» **TASK TO CARRY OUT**:
From the listing below, copy only the lines from the line that contains "Calculations on C₄O₂NCl₃" to the line that contains "With r2SCAN meta-GGA, we obtain for Fe3CoB8", counting those two lines as part of the copy.

» **RECORDS SUPPLIED**:
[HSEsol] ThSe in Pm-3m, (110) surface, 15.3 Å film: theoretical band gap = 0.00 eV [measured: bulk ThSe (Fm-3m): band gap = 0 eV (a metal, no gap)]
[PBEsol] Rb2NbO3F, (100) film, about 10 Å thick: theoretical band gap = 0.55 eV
--
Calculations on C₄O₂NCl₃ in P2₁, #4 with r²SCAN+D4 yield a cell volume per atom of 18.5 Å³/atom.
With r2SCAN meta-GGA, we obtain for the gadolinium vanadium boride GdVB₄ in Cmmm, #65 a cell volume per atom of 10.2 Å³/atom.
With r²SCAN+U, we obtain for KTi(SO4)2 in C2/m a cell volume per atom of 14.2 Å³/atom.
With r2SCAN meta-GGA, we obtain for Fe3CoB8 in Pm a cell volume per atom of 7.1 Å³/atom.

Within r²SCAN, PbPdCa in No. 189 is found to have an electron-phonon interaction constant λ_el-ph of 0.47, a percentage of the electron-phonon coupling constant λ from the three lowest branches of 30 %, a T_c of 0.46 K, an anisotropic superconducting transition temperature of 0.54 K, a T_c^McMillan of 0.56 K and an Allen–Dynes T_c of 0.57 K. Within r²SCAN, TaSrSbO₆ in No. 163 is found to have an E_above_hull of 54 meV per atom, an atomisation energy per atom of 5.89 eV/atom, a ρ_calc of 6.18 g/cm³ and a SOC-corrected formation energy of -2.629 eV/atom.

» **SOLUTION TO THE EXERCISE**:
Calculations on C₄O₂NCl₃ in P2₁, #4 with r²SCAN+D4 yield a cell volume per atom of 18.5 Å³/atom.
With r2SCAN meta-GGA, we obtain for the gadolinium vanadium boride GdVB₄ in Cmmm, #65 a cell volume per atom of 10.2 Å³/atom.
With r²SCAN+U, we obtain for KTi(SO4)2 in C2/m a cell volume per atom of 14.2 Å³/atom.
With r2SCAN meta-GGA, we obtain for Fe3CoB8 in Pm a cell volume per atom of 7.1 Å³/atom.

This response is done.